## ABOUT THIS EXERCISE
Output nothing but the lines from the first line of the entries to the line with "Si 3.738 6.014 6.209", inclusive, exactly as they read.

## THE DATA

Relaxed structures: amorphous SiO2/HfO2 with an oxide layer of 75% Li and 25% Ti

Each slab has the added oxide between SiO2 below and HfO2 above. Learned potentials melted, quenched and relaxed it. DFT then relaxed only its middle, for up to 12 steps.

A slab (Hf24Li6O103Si24Ti2), relaxed in r2SCAN:
159
Lattice="10.5 0 0 0 10.5 0 0 0 28" pbc="T T F"
O 0.076 7.246 5.201
O 2.615 6.814 5.377
O 7.717 6.801 5.73
O 3.907 4.44 5.782
O 1.752 9.341 5.843
O 5.443 2.107 5.868
O 6.523 4.466 5.919
O 3.986 0.092 6.027
O 5.176 6.732 6.019
Si 1.427 7.761 5.953
Si 9.23 7.217 6.13
Si 3.738 6.014 6.209
O 6.92 10.473 6.213
Si 5.208 3.607 6.345
O 9.103 8.836 6.316
Si 5.449 0.635 6.547
Si 6.545 5.991 6.486
Si 2.524 10.424 6.775
O 1.488 1.186 7
Si 8.323 10.082 6.984
O 9.348 0.839 7.186
O 10.342 3.313 7.215
O 9.539 5.99 7.174
O 1.266 7.563 7.569
Si 0.108 1.765 7.695
O 3.376 6.123 7.794
O 5.057 3.62 7.961
Si 10.142 4.735 7.995
O 6.45 5.825 8.137
O 5.37 0.556 8.166
O 2.964 9.984 8.293
O 7.96 9.428 8.41
O 1.083 5.178 8.605
Si 2.001 6.512 8.566
Si 5.653 4.68 9.024
Si 4.172 0.146 9.172
O 9.078 4.692 9.212
O 0.189 1.776 9.327
Si 8.483 8.817 9.849
O 3.653 1.518 9.857
O 6.662 3.967 10
O 4.437 5.159 10.024
O 8.051 7.224 9.987
O 1.959 7.264 9.988
O 10.131 8.721 10.177
O 4.732 9.671 10.34
Si 8.796 5.801 10.358
Si 0.597 7.573 10.847
O 7.841 9.848 10.918
Si 0.266 1.893 10.954
O 10.23 6.226 10.974
O 7.404 2.07 11.185
Si 3.188 1.744 11.39
O 1.655 1.226 11.502
Si 4.127 4.689 11.549
O 0.088 3.35 11.589
Si 7.005 3.658 11.597
O 8.166 4.966 11.608
O 9.72 0.889 11.701
O 3.242 3.327 11.686
Si 8.093 0.726 11.766
Si 4.586 9.711 11.97
O 3.31 5.912 12.225
O 4.079 0.745 12.323
O 5.543 4.247 12.271
O 3.495 8.604 12.34
O 1.162 7.778 12.356
Si 2.682 7.311 12.822
O 5.869 9.33 12.837
O 7.574 3.45 13.239
Hf 9.549 4.009 13.193
Li 0.693 10.458 13.183
O 7.635 0.593 13.283
Si 6.678 10.049 14.084
O 6.221 6.227 14.226
O 2.741 7.087 14.402
Ti 6.499 4.481 14.539
O 9.962 5.336 14.504
O 1.99 0.964 14.596
O 10.009 2.732 14.646
O 10.025 10.411 14.754
O 7.668 9.039 14.873
O 5.645 0.247 15.092
Li 3.794 0.724 15.162
Hf 4.492 6.616 15.321
Ti 0.54 1.277 15.45
O 4.884 4.351 15.427
Li 0.301 6.718 15.497
Li 7.102 7.396 15.587
O 7.742 4.169 15.768
O 5.037 8.338 15.871
Hf 9.706 4.02 16.336
Hf 9.016 9.614 16.374
O 10.063 8.001 16.824
O 0.743 2.731 16.908
O 6.333 6.111 16.921
O 7.472 0.56 17.001
O 3.566 6.075 17.042
O 0.147 0.27 17.146
O 3.857 0.366 17.121
O 0.328 5.479 17.076
Hf 5.688 9.841 17.091
Hf 5.026 4.54 17.512
O 7.488 8.6 17.472
Li 2.001 4.66 17.605
Li 1.988 10.014 17.664
O 3.358 3.444 17.918
O 8.97 2.99 18.072
O 5.828 2.91 18.237
O 1.87 8.312 18.374
Hf 0.233 6.94 18.465
Hf 0.126 1.685 18.584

## RESULT
Relaxed structures: amorphous SiO2/HfO2 with an oxide layer of 75% Li and 25% Ti

Each slab has the added oxide between SiO2 below and HfO2 above. Learned potentials melted, quenched and relaxed it. DFT then relaxed only its middle, for up to 12 steps.

A slab (Hf24Li6O103Si24Ti2), relaxed in r2SCAN:
159
Lattice="10.5 0 0 0 10.5 0 0 0 28" pbc="T T F"
O 0.076 7.246 5.201
O 2.615 6.814 5.377
O 7.717 6.801 5.73
O 3.907 4.44 5.782
O 1.752 9.341 5.843
O 5.443 2.107 5.868
O 6.523 4.466 5.919
O 3.986 0.092 6.027
O 5.176 6.732 6.019
Si 1.427 7.761 5.953
Si 9.23 7.217 6.13
Si 3.738 6.014 6.209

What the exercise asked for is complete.